The problem | Go through the listing that follows and report the number of lines with the string "film" in them, nothing more.

┄┄┄┄┄┄

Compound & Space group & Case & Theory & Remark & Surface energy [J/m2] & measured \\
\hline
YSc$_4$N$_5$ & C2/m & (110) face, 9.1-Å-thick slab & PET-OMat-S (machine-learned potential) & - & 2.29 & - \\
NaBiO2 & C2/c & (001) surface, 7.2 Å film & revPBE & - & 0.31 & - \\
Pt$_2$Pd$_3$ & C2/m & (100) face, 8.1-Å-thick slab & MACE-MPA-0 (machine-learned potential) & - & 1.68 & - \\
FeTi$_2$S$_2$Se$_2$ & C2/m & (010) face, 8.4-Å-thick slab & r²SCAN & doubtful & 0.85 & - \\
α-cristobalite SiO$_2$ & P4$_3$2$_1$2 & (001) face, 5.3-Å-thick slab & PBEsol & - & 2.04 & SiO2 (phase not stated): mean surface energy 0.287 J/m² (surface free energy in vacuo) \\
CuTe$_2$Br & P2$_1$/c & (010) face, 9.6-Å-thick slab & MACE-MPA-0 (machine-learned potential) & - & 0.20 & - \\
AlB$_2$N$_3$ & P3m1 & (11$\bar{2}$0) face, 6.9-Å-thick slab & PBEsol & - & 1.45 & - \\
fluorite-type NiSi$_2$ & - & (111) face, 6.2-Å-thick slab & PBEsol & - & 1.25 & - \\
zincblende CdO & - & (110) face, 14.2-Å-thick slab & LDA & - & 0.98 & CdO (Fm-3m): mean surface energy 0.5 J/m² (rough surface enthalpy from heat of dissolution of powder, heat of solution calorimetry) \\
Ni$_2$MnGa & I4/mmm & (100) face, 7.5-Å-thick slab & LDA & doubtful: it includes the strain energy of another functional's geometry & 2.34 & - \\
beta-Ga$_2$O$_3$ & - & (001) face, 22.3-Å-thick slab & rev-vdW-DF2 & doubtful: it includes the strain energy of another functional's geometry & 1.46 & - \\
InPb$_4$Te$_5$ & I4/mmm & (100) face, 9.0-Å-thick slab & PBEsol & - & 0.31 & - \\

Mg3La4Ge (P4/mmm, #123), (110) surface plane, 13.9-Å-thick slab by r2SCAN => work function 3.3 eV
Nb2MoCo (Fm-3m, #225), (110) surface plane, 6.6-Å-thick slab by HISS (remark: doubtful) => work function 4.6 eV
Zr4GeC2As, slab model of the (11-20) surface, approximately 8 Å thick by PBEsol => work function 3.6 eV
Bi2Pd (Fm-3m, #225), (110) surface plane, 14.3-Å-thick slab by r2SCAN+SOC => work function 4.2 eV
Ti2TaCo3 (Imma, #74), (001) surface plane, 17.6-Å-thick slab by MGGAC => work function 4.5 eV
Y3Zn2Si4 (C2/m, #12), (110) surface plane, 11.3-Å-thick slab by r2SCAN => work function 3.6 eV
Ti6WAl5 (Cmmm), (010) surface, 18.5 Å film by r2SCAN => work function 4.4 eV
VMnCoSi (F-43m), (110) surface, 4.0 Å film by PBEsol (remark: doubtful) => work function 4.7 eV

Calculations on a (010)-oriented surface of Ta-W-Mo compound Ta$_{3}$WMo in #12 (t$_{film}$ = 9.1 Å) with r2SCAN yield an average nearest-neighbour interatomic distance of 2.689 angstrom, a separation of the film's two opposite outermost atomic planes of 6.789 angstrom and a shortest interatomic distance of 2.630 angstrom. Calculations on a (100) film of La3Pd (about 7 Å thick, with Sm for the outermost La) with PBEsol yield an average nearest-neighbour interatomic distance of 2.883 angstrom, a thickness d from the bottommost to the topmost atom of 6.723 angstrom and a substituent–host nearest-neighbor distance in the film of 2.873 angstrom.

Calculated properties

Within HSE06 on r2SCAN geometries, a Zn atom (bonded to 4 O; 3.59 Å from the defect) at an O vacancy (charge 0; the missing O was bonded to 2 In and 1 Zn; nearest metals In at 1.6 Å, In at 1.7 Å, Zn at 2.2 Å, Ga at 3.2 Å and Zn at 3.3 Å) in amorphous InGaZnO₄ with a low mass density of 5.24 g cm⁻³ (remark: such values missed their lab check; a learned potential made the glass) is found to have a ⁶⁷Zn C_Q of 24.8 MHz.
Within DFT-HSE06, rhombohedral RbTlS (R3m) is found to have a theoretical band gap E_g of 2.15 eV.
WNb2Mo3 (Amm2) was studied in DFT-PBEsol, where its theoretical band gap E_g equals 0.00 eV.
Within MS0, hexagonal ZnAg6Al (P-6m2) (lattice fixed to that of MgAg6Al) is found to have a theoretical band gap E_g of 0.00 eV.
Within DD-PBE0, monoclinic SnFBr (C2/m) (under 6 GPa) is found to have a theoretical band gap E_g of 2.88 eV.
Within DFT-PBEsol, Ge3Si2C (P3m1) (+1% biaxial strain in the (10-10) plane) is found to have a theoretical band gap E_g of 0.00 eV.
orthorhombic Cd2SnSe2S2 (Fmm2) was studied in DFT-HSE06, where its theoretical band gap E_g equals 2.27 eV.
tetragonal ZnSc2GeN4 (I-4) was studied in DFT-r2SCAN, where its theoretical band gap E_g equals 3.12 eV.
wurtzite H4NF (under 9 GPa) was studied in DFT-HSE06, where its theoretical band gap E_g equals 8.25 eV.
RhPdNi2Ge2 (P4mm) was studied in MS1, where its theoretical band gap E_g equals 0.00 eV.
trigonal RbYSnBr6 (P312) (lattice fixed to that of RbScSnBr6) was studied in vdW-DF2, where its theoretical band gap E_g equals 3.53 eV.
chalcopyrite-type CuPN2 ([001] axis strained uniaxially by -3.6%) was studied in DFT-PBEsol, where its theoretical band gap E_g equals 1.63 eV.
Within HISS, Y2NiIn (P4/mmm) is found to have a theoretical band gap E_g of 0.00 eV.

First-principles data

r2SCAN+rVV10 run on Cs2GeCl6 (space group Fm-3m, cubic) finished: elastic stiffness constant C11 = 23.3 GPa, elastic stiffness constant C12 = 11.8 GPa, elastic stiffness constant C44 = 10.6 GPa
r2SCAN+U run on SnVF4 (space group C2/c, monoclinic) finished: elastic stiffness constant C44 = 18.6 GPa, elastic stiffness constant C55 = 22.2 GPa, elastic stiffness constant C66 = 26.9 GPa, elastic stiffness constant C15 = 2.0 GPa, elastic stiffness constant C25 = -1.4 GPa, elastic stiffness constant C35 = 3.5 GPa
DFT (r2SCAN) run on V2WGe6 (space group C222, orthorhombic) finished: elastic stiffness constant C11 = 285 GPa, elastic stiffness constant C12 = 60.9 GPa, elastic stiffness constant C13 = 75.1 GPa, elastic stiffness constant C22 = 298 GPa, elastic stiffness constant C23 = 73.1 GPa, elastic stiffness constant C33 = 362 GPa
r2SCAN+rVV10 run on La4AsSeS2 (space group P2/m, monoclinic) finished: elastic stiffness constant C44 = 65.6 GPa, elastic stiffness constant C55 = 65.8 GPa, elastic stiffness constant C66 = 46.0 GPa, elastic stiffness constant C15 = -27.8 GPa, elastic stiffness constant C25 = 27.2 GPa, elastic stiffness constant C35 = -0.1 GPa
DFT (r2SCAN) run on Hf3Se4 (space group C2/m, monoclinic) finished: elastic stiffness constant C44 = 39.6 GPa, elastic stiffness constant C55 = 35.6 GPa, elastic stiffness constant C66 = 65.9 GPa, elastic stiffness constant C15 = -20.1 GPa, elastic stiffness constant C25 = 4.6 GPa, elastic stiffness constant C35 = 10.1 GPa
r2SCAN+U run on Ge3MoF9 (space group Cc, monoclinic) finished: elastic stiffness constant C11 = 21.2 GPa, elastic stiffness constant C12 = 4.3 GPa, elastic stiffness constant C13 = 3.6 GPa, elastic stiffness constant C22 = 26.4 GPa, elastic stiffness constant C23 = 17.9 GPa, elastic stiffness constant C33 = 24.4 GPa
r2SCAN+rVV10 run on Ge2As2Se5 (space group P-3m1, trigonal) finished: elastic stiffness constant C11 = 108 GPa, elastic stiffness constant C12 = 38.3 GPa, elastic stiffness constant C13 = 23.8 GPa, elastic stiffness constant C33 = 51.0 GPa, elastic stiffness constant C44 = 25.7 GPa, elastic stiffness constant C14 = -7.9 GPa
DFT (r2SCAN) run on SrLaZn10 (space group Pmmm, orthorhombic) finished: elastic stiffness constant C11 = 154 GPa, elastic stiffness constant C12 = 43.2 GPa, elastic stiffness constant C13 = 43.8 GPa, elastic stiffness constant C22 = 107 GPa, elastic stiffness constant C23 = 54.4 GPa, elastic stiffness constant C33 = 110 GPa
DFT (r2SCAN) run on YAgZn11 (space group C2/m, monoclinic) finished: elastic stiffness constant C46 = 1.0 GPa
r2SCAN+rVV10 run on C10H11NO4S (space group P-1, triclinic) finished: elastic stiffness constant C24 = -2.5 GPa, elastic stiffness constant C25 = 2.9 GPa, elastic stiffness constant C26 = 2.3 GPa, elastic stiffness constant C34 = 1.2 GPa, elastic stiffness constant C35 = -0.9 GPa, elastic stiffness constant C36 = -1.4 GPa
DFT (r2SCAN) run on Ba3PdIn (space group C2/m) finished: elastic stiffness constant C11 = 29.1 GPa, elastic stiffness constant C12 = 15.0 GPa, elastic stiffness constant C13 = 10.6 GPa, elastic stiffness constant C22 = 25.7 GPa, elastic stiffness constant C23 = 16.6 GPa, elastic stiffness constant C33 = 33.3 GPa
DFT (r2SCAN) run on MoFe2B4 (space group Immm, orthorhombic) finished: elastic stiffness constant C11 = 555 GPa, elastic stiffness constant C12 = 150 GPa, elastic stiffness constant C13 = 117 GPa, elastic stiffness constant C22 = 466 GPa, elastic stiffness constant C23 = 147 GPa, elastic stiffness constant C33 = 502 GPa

┄┄┄┄┄┄

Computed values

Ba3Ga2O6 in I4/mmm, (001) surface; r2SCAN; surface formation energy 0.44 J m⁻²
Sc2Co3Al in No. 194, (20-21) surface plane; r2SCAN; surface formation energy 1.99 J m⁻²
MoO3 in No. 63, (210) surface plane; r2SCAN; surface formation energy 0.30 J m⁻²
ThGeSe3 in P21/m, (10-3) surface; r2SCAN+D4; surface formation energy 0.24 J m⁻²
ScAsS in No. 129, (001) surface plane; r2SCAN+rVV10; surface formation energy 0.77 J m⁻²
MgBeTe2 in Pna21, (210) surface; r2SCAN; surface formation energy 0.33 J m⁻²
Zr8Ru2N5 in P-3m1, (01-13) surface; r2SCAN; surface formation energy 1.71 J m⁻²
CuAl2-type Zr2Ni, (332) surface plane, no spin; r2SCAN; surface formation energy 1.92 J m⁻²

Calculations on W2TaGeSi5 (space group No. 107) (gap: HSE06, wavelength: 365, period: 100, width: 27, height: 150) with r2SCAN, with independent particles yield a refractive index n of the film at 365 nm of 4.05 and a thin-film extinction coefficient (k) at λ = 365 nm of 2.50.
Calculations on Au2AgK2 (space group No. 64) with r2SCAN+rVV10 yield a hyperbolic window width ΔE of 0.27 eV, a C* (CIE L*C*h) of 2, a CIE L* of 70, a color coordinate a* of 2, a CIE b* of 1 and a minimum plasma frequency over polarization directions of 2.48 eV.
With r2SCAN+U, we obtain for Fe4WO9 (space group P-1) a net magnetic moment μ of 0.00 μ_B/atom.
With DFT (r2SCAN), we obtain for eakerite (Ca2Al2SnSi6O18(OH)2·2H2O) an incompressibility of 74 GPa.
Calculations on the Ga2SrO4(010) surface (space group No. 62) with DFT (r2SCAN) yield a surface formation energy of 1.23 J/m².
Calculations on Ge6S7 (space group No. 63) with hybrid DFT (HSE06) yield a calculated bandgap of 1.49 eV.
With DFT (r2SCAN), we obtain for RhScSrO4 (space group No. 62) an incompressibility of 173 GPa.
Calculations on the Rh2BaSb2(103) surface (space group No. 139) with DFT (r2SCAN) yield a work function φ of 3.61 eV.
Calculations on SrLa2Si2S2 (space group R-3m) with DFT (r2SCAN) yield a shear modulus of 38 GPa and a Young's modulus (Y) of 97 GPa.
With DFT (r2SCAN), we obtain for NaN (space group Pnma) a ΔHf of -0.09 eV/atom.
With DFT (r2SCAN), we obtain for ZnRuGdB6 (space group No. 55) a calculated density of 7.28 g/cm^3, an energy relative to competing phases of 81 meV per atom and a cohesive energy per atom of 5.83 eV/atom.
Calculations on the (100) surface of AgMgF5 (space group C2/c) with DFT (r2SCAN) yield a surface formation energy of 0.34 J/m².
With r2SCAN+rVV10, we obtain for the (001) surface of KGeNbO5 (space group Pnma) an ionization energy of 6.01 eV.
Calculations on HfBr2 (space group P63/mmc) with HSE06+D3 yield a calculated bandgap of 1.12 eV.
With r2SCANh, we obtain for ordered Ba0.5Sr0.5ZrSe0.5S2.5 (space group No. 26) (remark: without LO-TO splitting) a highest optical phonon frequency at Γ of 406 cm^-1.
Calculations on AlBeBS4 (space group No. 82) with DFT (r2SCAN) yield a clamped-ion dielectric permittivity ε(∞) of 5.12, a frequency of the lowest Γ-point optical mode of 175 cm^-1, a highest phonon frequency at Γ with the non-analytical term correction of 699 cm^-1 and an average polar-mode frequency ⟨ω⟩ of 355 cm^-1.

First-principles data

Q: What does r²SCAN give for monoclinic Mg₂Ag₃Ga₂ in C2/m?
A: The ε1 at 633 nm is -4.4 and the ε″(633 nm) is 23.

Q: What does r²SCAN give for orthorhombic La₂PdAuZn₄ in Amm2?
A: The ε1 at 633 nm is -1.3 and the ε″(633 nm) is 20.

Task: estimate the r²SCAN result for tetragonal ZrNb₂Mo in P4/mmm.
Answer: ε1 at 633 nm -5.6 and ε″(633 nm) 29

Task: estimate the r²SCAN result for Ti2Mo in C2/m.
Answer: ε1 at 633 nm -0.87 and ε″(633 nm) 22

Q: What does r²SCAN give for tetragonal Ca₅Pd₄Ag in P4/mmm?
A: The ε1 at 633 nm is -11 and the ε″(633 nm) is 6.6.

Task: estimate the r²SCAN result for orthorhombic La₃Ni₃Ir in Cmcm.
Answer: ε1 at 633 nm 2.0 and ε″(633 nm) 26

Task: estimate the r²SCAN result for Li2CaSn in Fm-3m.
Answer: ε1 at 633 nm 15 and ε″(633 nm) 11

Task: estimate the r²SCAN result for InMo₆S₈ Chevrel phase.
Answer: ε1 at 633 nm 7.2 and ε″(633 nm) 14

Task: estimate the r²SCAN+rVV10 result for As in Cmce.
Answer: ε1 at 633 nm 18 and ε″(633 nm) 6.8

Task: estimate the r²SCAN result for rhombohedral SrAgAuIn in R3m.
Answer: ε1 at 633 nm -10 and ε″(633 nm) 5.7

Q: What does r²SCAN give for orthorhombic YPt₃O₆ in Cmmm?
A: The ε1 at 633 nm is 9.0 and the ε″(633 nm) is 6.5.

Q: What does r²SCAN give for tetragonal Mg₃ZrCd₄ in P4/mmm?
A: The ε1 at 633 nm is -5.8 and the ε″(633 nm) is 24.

┄┄┄┄┄┄

Solution for this exercise | 5